**EXERCISE OBJECTIVE**
Only the lines from the one containing "If surrogate HSE06" through the end of the entries should be repeated, exactly as they appear, first and last included.

++++ THE INPUT

Note: every value here is a machine-learned estimate of the named method's result; none was calculated or measured. Some random noise has been added.

For reference, the surrogate HSE06 pairwise binding energy for Ga occupying one C site as a nearest neighbour of interstitial Al in diamond (remark: all defects neutral) is about 5.3 eV.
Density functional theory with surrogate HSE06 puts the neutral complex binding energy for substitutional Te on the O site immediately neighbouring one Ni atom in place of a host Si atom in Si2N2O at 2.2 eV.
Estimated defect binding energy (pair and separate parts all uncharged, positive means bound) for Na at an interstitial site next to the Y-on-Zn substitution in zinc-blende ZnTe (surrogate HSE06): 0.5 eV.
Applied to a complex of Zr at an interstitial site and interstitial O at nearest-neighbour separation in GeO2 (P3121) (remark: all defects neutral), surrogate HSE06 gives the pair binding energy as about 3.79 eV.
When an adsorbed N atom and an extra C atom on the monolayer on neighbouring sites in monolayer MoS2 is treated with surrogate HSE06, the binding energy (energy released when two neutral defects form a neutral pair) is 2.3 eV.
The predicted binding energy (energy released when two neutral defects form a neutral pair) for the C-on-Al substitution and an extra Fe atom between lattice sites side by side in θ-Al2O3, using surrogate HSE06, is 3.82 eV.
For a system consisting of a complex of one Mn atom in an interstitial position and an extra O atom between lattice sites at nearest-neighbour separation in GaN (P63mc), the surrogate HSE06 neutral-pair binding energy (positive when the pair is more stable than its separate neutral parts) is 3.21 eV.
Property: pair dissociation energy (energy needed to split the neutral pair into isolated neutral defects); system: one Sn atom in place of a host Si atom immediately neighbouring one Cl atom in place of a host O atom in zircon, ZrSiO4; surrogate HSE06 value: 1.46 eV.
The defect-defect binding energy that surrogate HSE06 assigns to one Sb atom in place of a host Se atom next to the Au_Zn substitutional defect in zinc-blende ZnSe (remark: all defects neutral) is 1.1 eV.
In the surrogate HSE06 description of Si occupying one S site and one Zr atom in place of a host Mo atom on neighbouring sites in MoS2 (P63/mmc), the binding energy (cost of moving the two defects far apart, all species neutral) is about 0.4 eV.
For a single Sn atom replacing La immediately neighbouring P on the O sublattice in rhombohedral LaAlO3, the pair binding strength (energy by which the neutral pair lies below its separate neutral constituents) expected from surrogate HSE06 is 4.5 eV.
The surrogate HSE06 prediction for the pair binding energy (energy of the isolated neutral defects minus that of the neutral pair) of InGaZnO4 (P2/m) with Re on the In sublattice sitting right next to the W interstitial is 2.9 eV.
If surrogate HSE06 is used for an extra C atom on the monolayer adjacent to the W adatom in monolayer MoTe2, the resulting pair binding energy (neutral charge states, negative if unbound) is -0.1 eV.
For Na at an interstitial site in the first coordination shell of an extra Au atom between lattice sites in zinc-blende ZnTe (remark: all defects neutral), the pairwise binding energy at the surrogate HSE06 level of theory is 1.4 eV.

++++++++

**TASK ANSWER**
If surrogate HSE06 is used for an extra C atom on the monolayer adjacent to the W adatom in monolayer MoTe2, the resulting pair binding energy (neutral charge states, negative if unbound) is -0.1 eV.
For Na at an interstitial site in the first coordination shell of an extra Au atom between lattice sites in zinc-blende ZnTe (remark: all defects neutral), the pairwise binding energy at the surrogate HSE06 level of theory is 1.4 eV.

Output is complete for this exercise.